[Task brief] After finding the line with "Mo0.39W0.61S2 = 2.03 7.2" in the entries below, retype exactly each line from there through the line with "P0.6As0.4 = 0.21 10.6", including that final line.

[Data for review]

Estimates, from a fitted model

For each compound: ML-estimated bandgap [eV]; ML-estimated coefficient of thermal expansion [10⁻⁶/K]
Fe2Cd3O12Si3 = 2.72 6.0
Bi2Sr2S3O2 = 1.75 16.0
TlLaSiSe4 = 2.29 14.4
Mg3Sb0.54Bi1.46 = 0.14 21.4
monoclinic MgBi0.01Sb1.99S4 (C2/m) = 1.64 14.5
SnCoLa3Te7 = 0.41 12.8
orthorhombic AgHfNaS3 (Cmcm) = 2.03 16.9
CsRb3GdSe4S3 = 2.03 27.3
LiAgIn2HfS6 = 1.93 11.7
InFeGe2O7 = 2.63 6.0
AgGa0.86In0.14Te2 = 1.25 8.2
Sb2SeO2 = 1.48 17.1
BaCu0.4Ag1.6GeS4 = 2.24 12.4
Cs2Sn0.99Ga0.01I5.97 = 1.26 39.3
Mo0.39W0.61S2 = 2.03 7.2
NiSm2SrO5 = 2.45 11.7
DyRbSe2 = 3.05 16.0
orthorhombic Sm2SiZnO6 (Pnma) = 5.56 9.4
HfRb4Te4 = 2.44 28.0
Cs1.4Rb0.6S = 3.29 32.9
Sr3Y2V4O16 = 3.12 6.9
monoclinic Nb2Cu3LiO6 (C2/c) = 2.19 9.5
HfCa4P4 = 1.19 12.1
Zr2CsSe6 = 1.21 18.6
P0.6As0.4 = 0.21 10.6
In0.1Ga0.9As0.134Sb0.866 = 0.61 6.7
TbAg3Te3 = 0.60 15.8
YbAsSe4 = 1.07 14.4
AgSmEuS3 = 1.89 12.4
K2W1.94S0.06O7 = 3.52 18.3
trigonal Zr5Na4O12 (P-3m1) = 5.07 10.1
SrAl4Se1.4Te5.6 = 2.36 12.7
==
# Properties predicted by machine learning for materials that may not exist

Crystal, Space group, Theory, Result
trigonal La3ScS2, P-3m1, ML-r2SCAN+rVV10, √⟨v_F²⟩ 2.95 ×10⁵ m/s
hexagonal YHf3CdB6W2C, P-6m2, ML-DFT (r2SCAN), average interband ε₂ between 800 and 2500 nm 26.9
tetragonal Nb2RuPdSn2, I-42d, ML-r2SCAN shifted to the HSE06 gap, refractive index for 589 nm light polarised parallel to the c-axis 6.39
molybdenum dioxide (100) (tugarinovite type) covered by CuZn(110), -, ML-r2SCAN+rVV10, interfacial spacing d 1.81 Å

[Task answer]
Mo0.39W0.61S2 = 2.03 7.2
NiSm2SrO5 = 2.45 11.7
DyRbSe2 = 3.05 16.0
orthorhombic Sm2SiZnO6 (Pnma) = 5.56 9.4
HfRb4Te4 = 2.44 28.0
Cs1.4Rb0.6S = 3.29 32.9
Sr3Y2V4O16 = 3.12 6.9
monoclinic Nb2Cu3LiO6 (C2/c) = 2.19 9.5
HfCa4P4 = 1.19 12.1
Zr2CsSe6 = 1.21 18.6
P0.6As0.4 = 0.21 10.6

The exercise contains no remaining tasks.